* TASK OBJECTIVE *
Here are the records. Write out exactly the lines between the one holding "Yb₀.₁Y₀.₉ = 39 4.91" and the one holding "FeSi(OH)₆ = 68 2.19", inclusive.

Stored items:
▶
Estimates, from a fitted model

Columns: ML-estimated bulk modulus [GPa]; ML-estimated coefficient of thermal conductivity [W/m·K]
B0.67C0.61N0.39 = 300 129
Mg₂SiH₂O₅ = 70 6.3
MoPH₅CO₇ = 25 1.96
Yb₀.₁₅Ti₀.₈₅H₂ = 110 11.2
Ce₀.₁₅Nd₁.₈₅O₃ = 130 2.35
BaAu₂.₂Ge₁.₈ = 69 15.1
Sc₂CdO₄ = 170 7.2
Si₂Au = 110 16.2
Na₂RhS₃ = 54 2.53
Yb₀.₁Y₀.₉ = 39 4.91
TeZn₀.₉₈Cd₀.₀₂ = 50 8.2
PrIr₂P₂ (I4/mmm) = 170 12.0
LuAlS3 = 56 2.03
SmNO₄ = 80 2.67
Al₂H₉K₃ = 16 3.27
NZn₂ = 110 17.8
AgC₃ (I4₁/a) = 55 10.0
Hf₂IrS = 180 10.2
GdPt₃B (P4mm) = 180 22.6
MgCuO2 = 130 10.3
LaNiZr₅ = 74 1.94
Ba2ZrF8 = 53 1.69
MnCuSe2 = 54 6.8
Nd₀.₉₅La₀.₀₅B₆ = 170 72
La₂Ti₂S₇ = 70 0.69
W2O = 320 17.8
FeSi(OH)₆ = 68 2.19
Ce₂Si₃.₂₃Al₀.₅O₂.₇₇N₃.₅ (P4̄2₁m) = 140 5.2
Y2ErSi2 = 78 6.7
Ca3P2H12 (P21/c) = 31 3.43
Eu₃Si₅ = 63 2.73
BaCuGe = 50 5.7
◀
* ANSWER TO THIS PROBLEM *
Yb₀.₁Y₀.₉ = 39 4.91
TeZn₀.₉₈Cd₀.₀₂ = 50 8.2
PrIr₂P₂ (I4/mmm) = 170 12.0
LuAlS3 = 56 2.03
SmNO₄ = 80 2.67
Al₂H₉K₃ = 16 3.27
NZn₂ = 110 17.8
AgC₃ (I4₁/a) = 55 10.0
Hf₂IrS = 180 10.2
GdPt₃B (P4mm) = 180 22.6
MgCuO2 = 130 10.3
LaNiZr₅ = 74 1.94
Ba2ZrF8 = 53 1.69
MnCuSe2 = 54 6.8
Nd₀.₉₅La₀.₀₅B₆ = 170 72
La₂Ti₂S₇ = 70 0.69
W2O = 320 17.8
FeSi(OH)₆ = 68 2.19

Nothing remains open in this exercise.